* **EXERCISE REQUIREMENTS**
Please repeat exactly the lines below from the one containing "A: The Eb for Fermi" down to the one containing "Machine-learning estimates, not calculations", both included, and nothing else.

* **Records contained in a dataset**
Estimated by a model fitted to DFT

## rock-salt magnesia, substitutional lutetium on the magnesium site complexed with substitutional boron on the magnesium site
ML-predicted HSE06 results
binding energy (positive if they attract) (B_Mg(0) + Lu_Mg(+1) → B_Mg–Lu_Mg(+1)): 0.47 eV

## monoclinic HfO2 (P21/c), P on Hf's site next to a vacancy of O
estimated HSE06 results
binding energy (positive if they attract) (P_Hf(-3) + v_O(-1) → P_Hf–v_O(-4)): 1.53 eV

These calculated values have been blurred a little, so none is exact

Calculations on a complex of Ge at a site normally held by Ga and a single Mn atom replacing Ga at nearest-neighbour separation in wurtzite GaN with approximate HSE06 yield a ε(+2/+1) referenced to the valence band edge of 0.66 eV.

Estimated by a model fitted to DFT

Q: What does ML-predicted HSE06 give for the nitrogen–vacancy pair moving on the oxygen sublattice in monoclinic hafnium(IV) oxide (q=+1)?
A: The migration barrier is 2.34 eV.

Q: What does ML-HSE06 give for Al on Ga's site next to Te on N's site in wurtzite GaN (space group P63mc)?
A: The Eb for EF = Ev + Eg/2 (positive if bound) is 0.04 eV.

Task: estimate the ML-estimated HSE06 result for the palladium–silicon complex (Pd_Si–Si_C) in 4H-carborundum (space group P6₃mc).
Answer: Eb for neutral pair from neutral constituents (positive if bound) 1.32 eV

Q: What does ML-HSE06 give for the arsenic–yttrium complex (As_O–Y_Zr) in ordered Hf₀.₅Zr₀.₅O₂ (space group Pc) (ordered mixed crystal)?
A: The Eb for Fermi level at the host's own trapped hole's level (positive if bound) is 1.09 eV.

Surrogate-model predictions

wurtzite AlN (space group P63mc), Zn replacing an Al atom beside Fe on the Al site; ML-HSE06; binding energy of the complex formed via Fe_Al(0) + Zn_Al(-1) → Fe_Al–Zn_Al(-1) 0.09 eV
zircon, ZrSiO4, Mg substituting for Si next to Mg at a Si site; ML-predicted HSE06; stabilization energy of the pair in Mg_Si(-2) + Mg_Si(-2) → Mg_Si–Mg_Si(-4) -1.34 eV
Machine-learning estimates, not calculations

According to ML-predicted HSE06, Ge on Ga's site next to interstitial Cr in wurtzite GaN [P63mc] (remark: shallow levels aren't counted) has a transition level ε(+4/+3) measured from the VBM of 0.09 eV. According to ML-estimated HSE06, C_{Si}-Sr_{C} in β-carborundum (remark: shallow levels aren't counted) has a transition level ε(+2/+1) measured from the VBM of 0.73 eV. At the estimated HSE06 level, Ta_{Hf}-Cu_{i} in polar orthorhombic hafnium(IV) oxide [Pca21] (remark: shallow levels aren't counted) shows a transition level ε(−1/−2) measured from the VBM of 5.12 eV. At the ML-predicted HSE06 level, Va_{As}-F_{i} in gallium monoarsenide (GaAs) (remark: shallow levels aren't counted) shows a transition level ε(0/−2) measured from the VBM of 1.17 eV. At the ML-estimated HSE06 level, Ag_{Al}-Na_{Al} in alpha-aluminum(III) oxide (remark: shallow levels aren't counted) shows a transition level ε(+2/+1) measured from the VBM of 0.19 eV. According to estimated HSE06, Sc_{Ga}-Ta_{Ga} in beta-gallium sesquioxide (remark: shallow levels aren't counted) has a transition level ε(+1/0) measured from the VBM of 3.82 eV. According to ML-predicted HSE06, P_{Al}-N_{i} in aluminium nitride (AlN) (remark: shallow levels aren't counted) has a transition level ε(−1/−3) measured from the VBM of 5.42 eV. According to ML-predicted HSE06, Sc_{Mo}-Y_{Mo} in molybdenite (moly disulfide) [P63/mmc] (remark: shallow levels aren't counted) has a transition level ε(−1/−2) measured from the VBM of 0.43 eV. According to ML-HSE06, Mg_{B}-Nb_{B} in h-boron nitride (remark: shallow levels aren't counted) has a transition level ε(+2/+1) measured from the VBM of 0.57 eV. According to ML-estimated HSE06, In_{Zn}-F_{i} in zinc monoxide (ZnO) (remark: shallow levels aren't counted) has a transition level ε(+1/0) measured from the VBM of 0.02 eV. At the ML-HSE06 level, Ga_{Sn}-La_{Sn} in cassiterite (tin(IV) oxide) (remark: shallow levels aren't counted) shows an acceptor ionization energy (0/−1) of 1.1 eV. According to ML-HSE06, K_{Zr}-Va_{Zr} in ordered Hf0.5Zr0.5O2 [Pc] (chemically ordered alloy) (remark: shallow levels aren't counted) has a transition level ε(−1/−2) measured from the VBM of 1.73 eV. At the ML-estimated HSE06 level, Mn_{i}-O_{i} in hexagonal lanthanum sesquioxide [P-3m1] (remark: shallow levels aren't counted) shows a transition level ε(+3/+2) measured from the VBM of 1.63 eV. At the estimated HSE06 level, Mg_{Si}-Se_{O} in quartz (silicon(IV) oxide) [P3221] (remark: shallow levels aren't counted) shows a transition level ε(+1/0) measured from the VBM of 2.58 eV. At the estimated HSE06 level, Cr on C's site next to O on C's site in C [Fd-3m] (remark: shallow levels aren't counted) shows a transition level ε(+1/0) measured from the VBM of 1.99 eV. At the estimated HSE06 level, As_{B}-Va_{As} in cubic boron monoarsenide (remark: shallow levels aren't counted) shows an acceptor ionization energy (0/−1) of 1.54 eV.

Surrogate-model predictions

m-hafnium(IV) oxide, Mo–vacancy defect pair (Mo_Hf–V_O); ML-predicted hybrid DFT (HSE06) (remark: shallow levels aren't counted); charge-state transition level (+2/+3) referenced to the VBM: 2.72 eV
corundum (aluminum(III) oxide), Br–Hf defect pair (Br_O–Hf_Al); ML-hybrid DFT (HSE06) (remark: shallow levels aren't counted); charge-state transition level (−2/−1) referenced to the VBM: 7.58 eV
monoclinic ZrO2 in P21/c, Be on Zr's site next to I on O's site; ML-predicted hybrid DFT (HSE06) (remark: shallow levels aren't counted); charge-state transition level (+1/+3) referenced to the VBM: 0.84 eV
4H-SiC in P63mc, Sb on C's site next to interstitial K; estimated hybrid DFT (HSE06) (remark: shallow levels aren't counted); charge-state transition level (0/+2) referenced to the VBM: 3.01 eV
diamond cubic elemental silicon, Te–Mn defect pair (Te_Si–Mn_i); ML-estimated hybrid DFT (HSE06) (remark: shallow levels aren't counted); charge-state transition level (0/+1) referenced to the VBM: 1.13 eV
β-Ga2O3 in C2/m, Cd on Ga's site next to interstitial Li; ML-estimated hybrid DFT (HSE06) (remark: shallow levels aren't counted); charge-state transition level (0/+1) referenced to the VBM: 0.54 eV
wurtzite gallium mononitride, S–Be defect pair (S_N–Be_i); estimated hybrid DFT (HSE06) (remark: shallow levels aren't counted); charge-state transition level (+1/+3) referenced to the VBM: 2.82 eV
quartz (silicon(IV) oxide) in P3221, #154, P–Y defect pair (P_Si–Y_Si); estimated hybrid DFT (HSE06) (remark: shallow levels aren't counted); charge-state transition level (−2/0) referenced to the VBM: 6.66 eV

Calculated results with some random noise added

| Formula | Space group | Case | Theory | Remark | Result |
|---|---|---|---|---|---|
| germanium | - | Bi on Ge's site next to Bi on Ge's site | approximate HSE06 | - | binding energy (positive if they attract) (between neutral defects) 0.23 eV |
| monoclinic ZrO2 | P21/c | La on Zr's site next to Ti on Zr's site | approximate HSE06 | the host may rearrange around La_Zr–Ti_Zr(+2); the host may rearrange around La_Zr(+1) | association energy for La_Zr(+1) + Ti_Zr(+1) → La_Zr–Ti_Zr(+2) 0.69 eV |
| monoclinic HfO2 | - | nearest-neighbour pair of the Lu-on-Hf substitution and a single F interstitial | approximate HSE06 | the host may rearrange around Lu_Hf–F_i(-1); Lu_Hf–F_i can rearrange into a lower defect; the host may rearrange around F_i(0); F_i can rearrange into a lower defect | pair binding energy (Lu_Hf(-1) + F_i(0) → Lu_Hf–F_i(-1)) 0.35 eV |
| diamond cubic Si | Fd-3m | nearest-neighbour pair of a single Cr interstitial and In on the Si sublattice | approximate HSE06 | - | fixed-charge binding energy for In_Si(0) + Cr_i(+1) → In_Si–Cr_i(+1) 0.59 eV |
The numbers that follow are not calculations or measurements: all are machine-learned estimates of what the specified method would give. Some random noise has been added.

The entry for Pt(001) on Pd2Si(11-21) with H impurities at 7.5e14 cm⁻² between them (remark: not checked against measurements) records the ML-predicted DFT (r2SCAN) relaxed work of separation as about 2.48 J/m2.
This section concerns the Cu(001)/4H-type SiC(11-20) interface after the addition of Al at 0.44 monolayer coverage (remark: not checked against measurements), whose relaxed separation work in ML-predicted DFT (r2SCAN) is 2.2 J/m2.
The short answer is that the ML-predicted r2SCAN+rVV10 relaxed work of separation for a film of Pt(111) on CaF2(111) with B at 9.0 atoms per nm² at the interface (remark: this method failed a lab check: a work of adhesion's change between two substrates) is 0.69 J/m2.
This section concerns Cu(111)/BaO-terminated BaZrO3(001) with a sheet density of 2.8e14 Cl atoms per cm² between film and substrate (remark: this method failed a lab check: a work of adhesion's change between two substrates), whose interfacial work of separation in ML-predicted r2SCAN+rVV10 is about 0.32 J/m2.
Going by ML-predicted r2SCAN+rVV10, the relaxed separation work (lower of the values for leaving the impurity on the film or on the substrate) for the NiAl(110)/rock salt-type TaN(110) interface with an amount of Cl equivalent to 1/4 ML (remark: this method has passed no lab check, and failed one on pairs that react) should be 0.50 J/m2.
ML-predicted r2SCAN+rVV10 predicts the relaxed film-substrate work of separation for Ta3N5(110) covered first with 1.3e15 Al atoms per square centimetre and then with Cu(001) (remark: this method failed its lab check) to be 1.5 J/m2.
Going by ML-predicted r2SCAN+rVV10, the relaxed separation work (lower of the values for leaving the impurity on the film or on the substrate) for Mg(0001) on B-terminated VB2(0001) with a sheet density of 4.0e14 H atoms per cm² where the two meet (remark: this method has passed no lab check, and failed one on pairs that react) should be 2.3 J/m2.
Question: For a layer of Ce(111) on a substrate of Sr-terminated SrHfO3(101) with a sheet density of 8.3e14 C atoms per cm² sandwiched between them (remark: this method failed a lab check: a work of adhesion's change between two substrates), what is the relaxed separation work in ML-predicted r2SCAN+rVV10? Answer: 1.3 J/m2.
In this work, the impurity-modified work of separation for an overlayer of Co(0001) on WSi2(001) with O at an areal density of 11.4 nm^-2 at the buried interface (remark: this method has passed no lab check, and failed one on pairs that react) at the ML-predicted r2SCAN+rVV10 level is about 1.5 J/m2.
When Sb(0001) on Pd2Si(11-21) with S impurities at 1.1e15 cm⁻² between them (remark: this method has passed no lab check, and failed one on pairs that react) is treated with ML-predicted r2SCAN+rVV10, the relaxed separation energy per unit area is 0.40 J/m2.
The ML-predicted DFT (r2SCAN) result for the relaxed work of separation (cost per unit area of detaching the film, with the impurity on the more favourable face) of CuPd(110) on Mo2N(001) with 6.9e14 atoms/cm² of Cl trapped beneath the film (remark: not checked against measurements) is about 0.2 J/m2.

* **EXERCISE SOLUTION**
A: The Eb for Fermi level at the host's own trapped hole's level (positive if bound) is 1.09 eV.

Surrogate-model predictions

wurtzite AlN (space group P63mc), Zn replacing an Al atom beside Fe on the Al site; ML-HSE06; binding energy of the complex formed via Fe_Al(0) + Zn_Al(-1) → Fe_Al–Zn_Al(-1) 0.09 eV
zircon, ZrSiO4, Mg substituting for Si next to Mg at a Si site; ML-predicted HSE06; stabilization energy of the pair in Mg_Si(-2) + Mg_Si(-2) → Mg_Si–Mg_Si(-4) -1.34 eV
Machine-learning estimates, not calculations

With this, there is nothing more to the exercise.